- [WHAT NEEDS TO BE DONE] Write out each line of the material below once more, exactly as it appears.

- [DATA BLOCK]
Calculated properties

Compound  Space group  Theory  Result
Mo2Se5SiTe  P2  r2SCAN+rVV10 with independent particles and HSE06's gap, where absorption reaches 1 per μm  photon energy at which absorption reaches 1 per μm 1.79 eV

- [OUTPUT BELOW]
Calculated properties

Compound  Space group  Theory  Result
Mo2Se5SiTe  P2  r2SCAN+rVV10 with independent particles and HSE06's gap, where absorption reaches 1 per μm  photon energy at which absorption reaches 1 per μm 1.79 eV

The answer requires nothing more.